• [The problem]: What is needed is an exact retyping of the records below, from the first line through the line that contains "Q: What does surrogate r²SCAN+rVV10 give for orthorhombic Ru5Si3".

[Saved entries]
Machine-learning estimates, not calculations

Q: What does surrogate r²SCAN+rVV10 give for TiAl(101) on Ta2O5(111) (B-type pentoxide structure) (remark: this method failed a lab check: a work of adhesion's change between two substrates)?
A: The work of separation is 1.82 J/m2.

Q: What does surrogate r²SCAN+rVV10 give for orthorhombic Ru5Si3 (110) on AuCu3-type TmIn3 (110)?
A: The work of separation is 3.13 J/m2.

Task: estimate the surrogate r²SCAN+rVV10 result for orthorhombic ZrPtGe (100) on fcc Co (100).
Answer: work of separation 3.73 J/m2

Task: estimate the surrogate r²SCAN+rVV10 result for orthorhombic Ni3B (010) on hexagonal WN (0001).
Answer: work of separation 6.26 J/m2

Task: estimate the surrogate r²SCAN+rVV10 result for Im-3m W(110) on Fm-3m Rb2Se(110) (remark: this method failed a lab check: work of separation).
Answer: work of separation 1.06 J/m2

Task: estimate the surrogate r²SCAN+rVV10 result for tetragonal BaO2 (110) on orthorhombic Ca2Ge (100).
Answer: work of separation 0.98 J/m2

Q: What does surrogate r²SCAN+rVV10 give for tetragonal CoSn2 (101) on bcc Cr (100)?
A: The work of separation is 2.5 J/m2.

Q: What does surrogate r²SCAN+rVV10 give for cubic K2O (111) on orthorhombic MoO3 (100)?
A: The work of separation is 0.83 J/m2.

Q: What does surrogate r²SCAN+rVV10 give for Pm-3m NdCd(110) on C2/m CuAl(10-1)?
A: The work of separation is 2.3 J/m2.

Task: estimate the surrogate r²SCAN+rVV10 result for Fd-3m LaRu2(100) on I-42m NiSi3P4(100) (remark: this method failed a lab check: work of separation).
Answer: work of separation 3.44 J/m2

Q: What does surrogate r²SCAN+rVV10 give for rhombohedral Sb (0001) on cubic ZrIr3 (111)?
A: The work of separation is 2.06 J/m2.

Task: estimate the surrogate r²SCAN+rVV10 result for hexagonal LiPd (10-11) on monoclinic CuAl (10-1).
Answer: work of separation 2.69 J/m2

Q: What does surrogate r²SCAN+rVV10 give for Fd-3m LaMg2(100) on Fm-3m Ac(100)?
A: The work of separation is 1.49 J/m2.

Q: What does surrogate r²SCAN+rVV10 give for orthorhombic PtSi (100) on fcc Th (111)?
A: The work of separation is 3.59 J/m2.

Task: estimate the surrogate r²SCAN+rVV10 result for hexagonal Na3P (0001) on orthorhombic CsO (010).
Answer: work of separation 0.48 J/m2

Q: What does surrogate r²SCAN+rVV10 give for orthorhombic Co2Si (100) on tetragonal TaO2 (110)?
A: The work of separation is 2.41 J/m2.

Task: estimate the surrogate r²SCAN+rVV10 result for Pt3Sn(111) on TiAl-ended Ti3AlN(001) (antiperovskite structure) (remark: this method has passed no lab check, and failed one on pairs that react).
Answer: work of separation 3.73 J/m2

Task: estimate the surrogate r²SCAN+rVV10 result for I4/mmm In(101) on P6/mmm LaZn5(11-21).
Answer: work of separation 1.68 J/m2

Q: What does surrogate r²SCAN+rVV10 give for hexagonal Re (10-11) on TiO2 (101) (I41/amd) (remark: this method failed a lab check: work of separation)?
A: The work of separation is 2.09 J/m2.

Task: estimate the surrogate r²SCAN+rVV10 result for orthorhombic SrRuO3 (010) on orthorhombic SrNbO3 (101).
Answer: work of separation 4.11 J/m2

Q: What does surrogate r²SCAN+rVV10 give for orthorhombic Zr3AlN (021) on monoclinic BiO2 (111) (remark: this method failed a lab check: work of separation)?
A: The work of separation is 7.86 J/m2.

Task: estimate the surrogate r²SCAN+rVV10 result for cubic LaMg2 (111) on tetragonal Hf2Ge (211).
Answer: work of separation 2.32 J/m2

Task: estimate the surrogate r²SCAN+rVV10 result for Pm-3n Mo3Ge(100) on P63/mmc ZrNi3(10-11).
Answer: work of separation 4.93 J/m2

Q: What does surrogate r²SCAN+rVV10 give for orthorhombic BaSiN2 (010) on rhombohedral LaAlO3 (11-20)?
A: The work of separation is 0.71 J/m2.

Task: estimate the surrogate r²SCAN+rVV10 result for tetragonal SnO (001) on rhombohedral KLaO2 (10-14).
Answer: work of separation 0.41 J/m2

Task: estimate the surrogate r²SCAN+rVV10 result for orthorhombic Rb2P3 (001) on rhombohedral KNdTe2 (10-14).
Answer: work of separation 0.28 J/m2

Task: estimate the surrogate r²SCAN+rVV10 result for Rh(001) on Si-ended V3Si(111) (A15 structure) (remark: this method has passed no lab check, and failed one on pairs that react).
Answer: work of separation 5.69 J/m2

Task: estimate the surrogate r²SCAN+rVV10 result for cubic NaCl (110) on cubic Si (110).
Answer: work of separation 0.63 J/m2

Q: What does surrogate r²SCAN+rVV10 give for orthorhombic SrSn (111) on tetragonal Hf3Ge2 (111)?
A: The work of separation is 1.71 J/m2.

Task: estimate the surrogate r²SCAN+rVV10 result for tetragonal Ta2B (001) on tetragonal Hf3Ge2 (100).
Answer: work of separation 3.83 J/m2

Task: estimate the surrogate r²SCAN+rVV10 result for antifluorite Rh2P (110) on orthorhombic LaGaO3 (100) (remark: this method failed a lab check: work of separation).
Answer: work of separation 1.36 J/m2

Task: estimate the surrogate r²SCAN+rVV10 result for orthorhombic BaAg2 (011) on cubic TaN (100).
Answer: work of separation 1.01 J/m2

• [Answer space]:
Machine-learning estimates, not calculations

Q: What does surrogate r²SCAN+rVV10 give for TiAl(101) on Ta2O5(111) (B-type pentoxide structure) (remark: this method failed a lab check: a work of adhesion's change between two substrates)?
A: The work of separation is 1.82 J/m2.

Q: What does surrogate r²SCAN+rVV10 give for orthorhombic Ru5Si3 (110) on AuCu3-type TmIn3 (110)?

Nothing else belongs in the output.